▸ Work instructions:
What lines below contain the string "selenide"? List them all.

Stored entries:
# # # # #

compound; symmetry; system; functional; result
Ca3Ga2P4; C2/c; temperature: 300; ML-DFT (r2SCAN); mean lattice thermal conductivity with one isotope of each element at 300 K by the Boltzmann equation in r2SCAN 2.22 W/(m K)
Ba5Fe2Mo2O18Zr2; P-31c; -; ML-DFT (r2SCAN); mean lattice thermal conductivity with one isotope of each element at 300 K by the Boltzmann equation in r2SCAN 2.52 W/(m K)
Br2Cl4TcTl2; I4/mmm; -; ML-r2SCAN+rVV10; mean lattice thermal conductivity with one isotope of each element at 300 K by the Boltzmann equation in r2SCAN 0.42 W/(m K)
tetraindium tritelluride; Pnnm; at 300 K; ML-r2SCAN+rVV10; isotopically pure lattice thermal conductivity 0.65 W/(m K)
Cd2GeP4Sn; I-4; -; ML-DFT (r2SCAN); mean lattice thermal conductivity with one isotope of each element at 300 K by the Boltzmann equation in r2SCAN 14.8 W/(m K)
NaMgP; P4/nmm; at 300 K; ML-DFT (r2SCAN); isotopically pure lattice thermal conductivity 2.87 W/(m K)
beryllium selenide; F-43m; -; ML-r2SCAN+rVV10; mean lattice thermal conductivity with one isotope of each element at 300 K by the Boltzmann equation in r2SCAN 171 W/(m K)
In4S4Si; Pa-3; at 300 K; ML-DFT (r2SCAN); isotopically pure lattice thermal conductivity 4.1 W/(m K)
RaIr4S8 (radium iridium sulfide); C2/m; temperature: 300; ML-r2SCAN+rVV10; mean lattice thermal conductivity with one isotope of each element at 300 K by the Boltzmann equation in r2SCAN 8.9 W/(m K)
Cd2ZnSe3 (cadmium zinc selenide); Cc; -; ML-r2SCAN+rVV10; mean lattice thermal conductivity with one isotope of each element at 300 K by the Boltzmann equation in r2SCAN 4.3 W/(m K)
Ca4PtO6 (calcium platinum oxide); R-3c; at 300 K; ML-DFT (r2SCAN); isotopically pure lattice thermal conductivity 3.7 W/(m K)
Er6Li2O7Se3; P-3m1; temperature: 300; ML-DFT (r2SCAN); mean lattice thermal conductivity with one isotope of each element at 300 K by the Boltzmann equation in r2SCAN 6.4 W/(m K)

# # # # #

▸ Written response:
beryllium selenide; F-43m; -; ML-r2SCAN+rVV10; mean lattice thermal conductivity with one isotope of each element at 300 K by the Boltzmann equation in r2SCAN 171 W/(m K)
Cd2ZnSe3 (cadmium zinc selenide); Cc; -; ML-r2SCAN+rVV10; mean lattice thermal conductivity with one isotope of each element at 300 K by the Boltzmann equation in r2SCAN 4.3 W/(m K)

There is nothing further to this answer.